TASK GOAL:
Starting with the line that contains "Q: What does r²SCAN give for rhombohedral" and stopping after the line that contains "Task: estimate the r²SCAN result for triclinic Bi₄O₁₁V₂", copy the entries below exactly. Include nothing else.

(Stored data)
DFT results

Q: What does r²SCAN give for monoclinic HfNTa (C2/m, #12)?
A: The elastic tensor component C46 is 19.0 GPa.

Q: What does r²SCAN give for hexagonal GaMgSm (P6̄2m, #189)?
A: The elastic tensor component C11 is 114 GPa, the elastic tensor component C12 is 28.9 GPa, the elastic tensor component C13 is 39.9 GPa, the elastic tensor component C33 is 111 GPa and the elastic tensor component C44 is 64.0 GPa.

Task: estimate the r²SCAN+rVV10 result for Y4SiTe2Se (P2/m).
Answer: elastic tensor component C44 60.3 GPa, elastic tensor component C55 58.5 GPa, elastic tensor component C66 46.4 GPa, elastic tensor component C15 -20.7 GPa, elastic tensor component C25 21.3 GPa and elastic tensor component C35 0.3 GPa

Task: estimate the r²SCAN+rVV10 result for CIPS (CIPS) (Cc, #9).
Answer: elastic tensor component C46 1.4 GPa

Task: estimate the r²SCAN+U result for triclinic K₂Ni(H₂P₂O₇)₂·2H₂O (P1̄, #2).
Answer: elastic tensor component C44 13.4 GPa, elastic tensor component C55 8.4 GPa, elastic tensor component C66 9.6 GPa, elastic tensor component C14 0.4 GPa, elastic tensor component C15 3.0 GPa and elastic tensor component C16 6.7 GPa

Task: estimate the r²SCAN result for triclinic O₉P₃Pd (P1̄, #2).
Answer: elastic tensor component C45 0.5 GPa, elastic tensor component C46 0.4 GPa and elastic tensor component C56 -5.5 GPa

Q: What does r²SCAN give for monoclinic CuIn₂La₈ (C2/m, #12)?
A: The elastic tensor component C11 is 51.4 GPa, the elastic tensor component C12 is 28.5 GPa, the elastic tensor component C13 is 26.4 GPa, the elastic tensor component C22 is 68.4 GPa, the elastic tensor component C23 is 28.9 GPa and the elastic tensor component C33 is 62.1 GPa.

Task: estimate the r²SCAN result for triclinic sodium orthostannate (P1̄, #2).
Answer: elastic tensor component C44 21.6 GPa, elastic tensor component C55 24.8 GPa, elastic tensor component C66 30.7 GPa, elastic tensor component C14 2.9 GPa, elastic tensor component C15 4.5 GPa and elastic tensor component C16 -2.6 GPa

Q: What does r²SCAN give for orthorhombic FeIr₅ (Amm2, #38)?
A: The elastic tensor component C11 is 589 GPa, the elastic tensor component C12 is 206 GPa, the elastic tensor component C13 is 218 GPa, the elastic tensor component C22 is 580 GPa, the elastic tensor component C23 is 203 GPa and the elastic tensor component C33 is 553 GPa.

Task: estimate the r²SCAN result for Ru4Si3 (Pnma).
Answer: elastic tensor component C44 134 GPa, elastic tensor component C55 133 GPa and elastic tensor component C66 159 GPa

Q: What does r²SCAN+U give for monoclinic Co₄O₁₃Sr₆ (C2/m, #12)?
A: The elastic tensor component C44 is 35.9 GPa, the elastic tensor component C55 is 61.7 GPa, the elastic tensor component C66 is 55.8 GPa, the elastic tensor component C15 is 0.9 GPa, the elastic tensor component C25 is 0.4 GPa and the elastic tensor component C35 is -2.1 GPa.

Task: estimate the r²SCAN+rVV10 result for Ba2AlSbSe5 (Cmc21).
Answer: elastic tensor component C44 16.6 GPa, elastic tensor component C55 31.0 GPa and elastic tensor component C66 23.0 GPa

Q: What does r²SCAN give for Ta4NbC4 (I4/m)?
A: The elastic tensor component C11 is 549 GPa, the elastic tensor component C12 is 167 GPa, the elastic tensor component C13 is 120 GPa, the elastic tensor component C33 is 630 GPa, the elastic tensor component C44 is 150 GPa and the elastic tensor component C66 is 184 GPa.

Q: What does r²SCAN give for rhombohedral Au₆GaZn₈ (R3̄, #148)?
A: The elastic tensor component C15 is 8.5 GPa.

Task: estimate the r²SCAN result for Y3Ru2Al9 (Immm).
Answer: elastic tensor component C44 69.3 GPa, elastic tensor component C55 88.0 GPa and elastic tensor component C66 83.6 GPa

Task: estimate the r²SCAN result for triclinic Bi₄O₁₁V₂ (P1, #1).
Answer: elastic tensor component C11 63.2 GPa, elastic tensor component C12 14.6 GPa, elastic tensor component C13 22.4 GPa, elastic tensor component C22 58.5 GPa, elastic tensor component C23 14.1 GPa and elastic tensor component C33 43.4 GPa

ANSWER:
Q: What does r²SCAN give for rhombohedral Au₆GaZn₈ (R3̄, #148)?
A: The elastic tensor component C15 is 8.5 GPa.

Task: estimate the r²SCAN result for Y3Ru2Al9 (Immm).
Answer: elastic tensor component C44 69.3 GPa, elastic tensor component C55 88.0 GPa and elastic tensor component C66 83.6 GPa

Task: estimate the r²SCAN result for triclinic Bi₄O₁₁V₂ (P1, #1).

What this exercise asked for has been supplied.